# Exercise aim:
Look below for the line containing "approximate HSE06 predicts that a nearest-neighbor"; from there, print each line exactly up to and including the line containing "approximate r2SCAN predicts that mobile", and stop.

+++

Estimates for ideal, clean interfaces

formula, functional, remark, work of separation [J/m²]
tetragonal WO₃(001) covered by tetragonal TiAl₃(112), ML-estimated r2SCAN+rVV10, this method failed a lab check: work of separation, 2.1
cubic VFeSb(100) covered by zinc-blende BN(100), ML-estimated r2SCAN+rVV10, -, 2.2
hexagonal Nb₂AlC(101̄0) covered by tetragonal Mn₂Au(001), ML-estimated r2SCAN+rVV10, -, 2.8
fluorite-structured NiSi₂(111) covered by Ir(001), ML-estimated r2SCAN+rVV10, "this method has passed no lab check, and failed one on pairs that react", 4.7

+++

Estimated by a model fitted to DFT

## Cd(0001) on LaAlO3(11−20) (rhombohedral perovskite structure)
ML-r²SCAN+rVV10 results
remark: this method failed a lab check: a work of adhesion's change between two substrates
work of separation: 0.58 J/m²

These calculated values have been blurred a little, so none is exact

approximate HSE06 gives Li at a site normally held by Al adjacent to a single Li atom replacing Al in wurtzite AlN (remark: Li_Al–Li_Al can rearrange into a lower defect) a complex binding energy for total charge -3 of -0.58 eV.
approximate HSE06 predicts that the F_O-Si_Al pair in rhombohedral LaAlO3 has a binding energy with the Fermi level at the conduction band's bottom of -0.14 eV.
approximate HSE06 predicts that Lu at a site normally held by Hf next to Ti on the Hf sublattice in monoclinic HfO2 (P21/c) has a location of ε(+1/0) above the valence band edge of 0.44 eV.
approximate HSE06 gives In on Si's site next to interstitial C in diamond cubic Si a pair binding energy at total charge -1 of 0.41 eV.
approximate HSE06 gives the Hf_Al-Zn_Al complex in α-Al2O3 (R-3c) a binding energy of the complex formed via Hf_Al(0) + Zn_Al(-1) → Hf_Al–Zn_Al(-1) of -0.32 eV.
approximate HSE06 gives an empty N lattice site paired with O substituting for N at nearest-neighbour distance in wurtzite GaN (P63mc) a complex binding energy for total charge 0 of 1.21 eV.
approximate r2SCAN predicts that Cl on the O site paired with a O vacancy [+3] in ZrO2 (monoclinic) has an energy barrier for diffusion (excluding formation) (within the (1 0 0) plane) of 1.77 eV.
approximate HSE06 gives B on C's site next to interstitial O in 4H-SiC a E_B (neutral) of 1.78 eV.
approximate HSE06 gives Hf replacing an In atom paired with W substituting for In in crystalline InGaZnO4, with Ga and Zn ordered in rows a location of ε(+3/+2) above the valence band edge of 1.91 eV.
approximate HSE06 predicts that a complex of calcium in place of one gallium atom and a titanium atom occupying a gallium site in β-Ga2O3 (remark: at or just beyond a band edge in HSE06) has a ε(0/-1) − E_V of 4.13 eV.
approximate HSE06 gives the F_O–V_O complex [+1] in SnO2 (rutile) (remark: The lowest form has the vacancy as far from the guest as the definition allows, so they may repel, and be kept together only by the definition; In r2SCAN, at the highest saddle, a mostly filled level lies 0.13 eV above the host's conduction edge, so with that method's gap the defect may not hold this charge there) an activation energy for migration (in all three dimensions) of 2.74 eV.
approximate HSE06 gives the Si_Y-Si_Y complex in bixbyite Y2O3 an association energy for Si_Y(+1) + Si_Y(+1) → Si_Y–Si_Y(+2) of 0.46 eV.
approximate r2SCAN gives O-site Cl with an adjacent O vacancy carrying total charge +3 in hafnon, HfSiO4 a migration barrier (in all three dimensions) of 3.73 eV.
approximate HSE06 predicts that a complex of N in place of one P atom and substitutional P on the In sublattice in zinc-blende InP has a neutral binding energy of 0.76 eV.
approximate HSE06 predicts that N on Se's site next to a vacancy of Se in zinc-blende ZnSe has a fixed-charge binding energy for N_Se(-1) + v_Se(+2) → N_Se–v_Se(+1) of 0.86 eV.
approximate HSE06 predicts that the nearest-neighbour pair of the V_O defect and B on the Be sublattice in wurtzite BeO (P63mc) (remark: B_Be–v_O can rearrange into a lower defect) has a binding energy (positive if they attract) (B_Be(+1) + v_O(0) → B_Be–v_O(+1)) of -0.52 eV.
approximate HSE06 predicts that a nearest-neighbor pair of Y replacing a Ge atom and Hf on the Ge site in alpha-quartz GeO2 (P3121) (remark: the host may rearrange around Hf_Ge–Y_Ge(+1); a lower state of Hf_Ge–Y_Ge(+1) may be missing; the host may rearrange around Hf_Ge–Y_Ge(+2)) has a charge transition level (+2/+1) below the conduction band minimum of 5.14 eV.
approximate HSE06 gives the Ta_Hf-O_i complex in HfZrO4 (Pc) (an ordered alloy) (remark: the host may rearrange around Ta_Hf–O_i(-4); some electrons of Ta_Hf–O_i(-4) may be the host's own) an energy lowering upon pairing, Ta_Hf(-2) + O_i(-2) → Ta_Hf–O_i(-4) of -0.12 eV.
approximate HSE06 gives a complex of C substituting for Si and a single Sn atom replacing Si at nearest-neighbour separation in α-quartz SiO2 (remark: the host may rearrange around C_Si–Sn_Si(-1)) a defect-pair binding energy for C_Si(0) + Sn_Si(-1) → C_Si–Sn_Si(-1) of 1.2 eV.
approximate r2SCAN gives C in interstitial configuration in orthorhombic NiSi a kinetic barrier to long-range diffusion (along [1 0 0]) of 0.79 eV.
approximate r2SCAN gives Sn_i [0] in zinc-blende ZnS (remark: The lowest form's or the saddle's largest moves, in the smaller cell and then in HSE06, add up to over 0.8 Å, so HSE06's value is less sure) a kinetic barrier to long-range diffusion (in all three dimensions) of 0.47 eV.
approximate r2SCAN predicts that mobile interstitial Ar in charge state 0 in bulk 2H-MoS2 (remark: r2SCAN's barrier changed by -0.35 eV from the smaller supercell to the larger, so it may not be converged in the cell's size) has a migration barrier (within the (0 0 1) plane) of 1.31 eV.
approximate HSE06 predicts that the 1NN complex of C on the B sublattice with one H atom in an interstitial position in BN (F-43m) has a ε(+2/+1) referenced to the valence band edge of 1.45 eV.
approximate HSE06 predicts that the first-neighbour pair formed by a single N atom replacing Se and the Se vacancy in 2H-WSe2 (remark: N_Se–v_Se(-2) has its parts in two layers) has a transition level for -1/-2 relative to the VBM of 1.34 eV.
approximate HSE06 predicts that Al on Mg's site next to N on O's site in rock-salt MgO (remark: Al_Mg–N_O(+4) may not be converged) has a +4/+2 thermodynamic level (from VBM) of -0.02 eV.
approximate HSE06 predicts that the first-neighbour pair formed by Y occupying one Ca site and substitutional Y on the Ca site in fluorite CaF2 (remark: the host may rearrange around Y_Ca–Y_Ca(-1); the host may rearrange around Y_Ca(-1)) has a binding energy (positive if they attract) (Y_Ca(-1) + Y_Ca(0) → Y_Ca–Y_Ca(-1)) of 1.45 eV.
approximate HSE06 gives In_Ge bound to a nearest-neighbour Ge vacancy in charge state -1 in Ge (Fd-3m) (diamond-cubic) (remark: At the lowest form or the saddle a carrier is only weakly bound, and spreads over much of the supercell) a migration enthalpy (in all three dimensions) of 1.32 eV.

+++

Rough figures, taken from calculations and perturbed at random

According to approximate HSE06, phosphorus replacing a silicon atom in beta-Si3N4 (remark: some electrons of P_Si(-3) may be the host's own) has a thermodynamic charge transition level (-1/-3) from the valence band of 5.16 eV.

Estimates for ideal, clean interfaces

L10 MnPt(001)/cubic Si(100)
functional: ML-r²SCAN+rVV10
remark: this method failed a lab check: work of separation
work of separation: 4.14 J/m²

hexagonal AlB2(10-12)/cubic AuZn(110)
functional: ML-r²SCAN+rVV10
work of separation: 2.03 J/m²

+++

# Answer area:
approximate HSE06 predicts that a nearest-neighbor pair of Y replacing a Ge atom and Hf on the Ge site in alpha-quartz GeO2 (P3121) (remark: the host may rearrange around Hf_Ge–Y_Ge(+1); a lower state of Hf_Ge–Y_Ge(+1) may be missing; the host may rearrange around Hf_Ge–Y_Ge(+2)) has a charge transition level (+2/+1) below the conduction band minimum of 5.14 eV.
approximate HSE06 gives the Ta_Hf-O_i complex in HfZrO4 (Pc) (an ordered alloy) (remark: the host may rearrange around Ta_Hf–O_i(-4); some electrons of Ta_Hf–O_i(-4) may be the host's own) an energy lowering upon pairing, Ta_Hf(-2) + O_i(-2) → Ta_Hf–O_i(-4) of -0.12 eV.
approximate HSE06 gives a complex of C substituting for Si and a single Sn atom replacing Si at nearest-neighbour separation in α-quartz SiO2 (remark: the host may rearrange around C_Si–Sn_Si(-1)) a defect-pair binding energy for C_Si(0) + Sn_Si(-1) → C_Si–Sn_Si(-1) of 1.2 eV.
approximate r2SCAN gives C in interstitial configuration in orthorhombic NiSi a kinetic barrier to long-range diffusion (along [1 0 0]) of 0.79 eV.
approximate r2SCAN gives Sn_i [0] in zinc-blende ZnS (remark: The lowest form's or the saddle's largest moves, in the smaller cell and then in HSE06, add up to over 0.8 Å, so HSE06's value is less sure) a kinetic barrier to long-range diffusion (in all three dimensions) of 0.47 eV.
approximate r2SCAN predicts that mobile interstitial Ar in charge state 0 in bulk 2H-MoS2 (remark: r2SCAN's barrier changed by -0.35 eV from the smaller supercell to the larger, so it may not be converged in the cell's size) has a migration barrier (within the (0 0 1) plane) of 1.31 eV.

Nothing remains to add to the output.